■ **What needs to be done**: Every entry here should be copied exactly.

■ **Records for the task**:
First-principles data

## Mg2GePBr3 [P4/mmm]
PET-OMAD-S (machine-learned potential) results
lowest optical phonon at the zone centre (negative if imaginary): -96.66 cm⁻¹

## monoclinic Sn2C3Si3 [Cm, #8]
PET-OMat-S (machine-learned potential) results
lowest optical phonon at the zone centre (negative if imaginary): 100.3 cm⁻¹

## trigonal HfSnPtSe6 [P3m1, #156]
SevenNet-0+D3(BJ) (machine-learned potential) results
lowest optical phonon at the zone centre (negative if imaginary): 13.71 cm⁻¹

## Hf2SnGeO8 [Cmm2]
MACE-MPA-0 (machine-learned potential) results
lowest optical phonon at the zone centre (negative if imaginary): 104.6 cm⁻¹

■ **Your response**:
First-principles data

## Mg2GePBr3 [P4/mmm]
PET-OMAD-S (machine-learned potential) results
lowest optical phonon at the zone centre (negative if imaginary): -96.66 cm⁻¹

## monoclinic Sn2C3Si3 [Cm, #8]
PET-OMat-S (machine-learned potential) results
lowest optical phonon at the zone centre (negative if imaginary): 100.3 cm⁻¹

## trigonal HfSnPtSe6 [P3m1, #156]
SevenNet-0+D3(BJ) (machine-learned potential) results
lowest optical phonon at the zone centre (negative if imaginary): 13.71 cm⁻¹

## Hf2SnGeO8 [Cmm2]
MACE-MPA-0 (machine-learned potential) results
lowest optical phonon at the zone centre (negative if imaginary): 104.6 cm⁻¹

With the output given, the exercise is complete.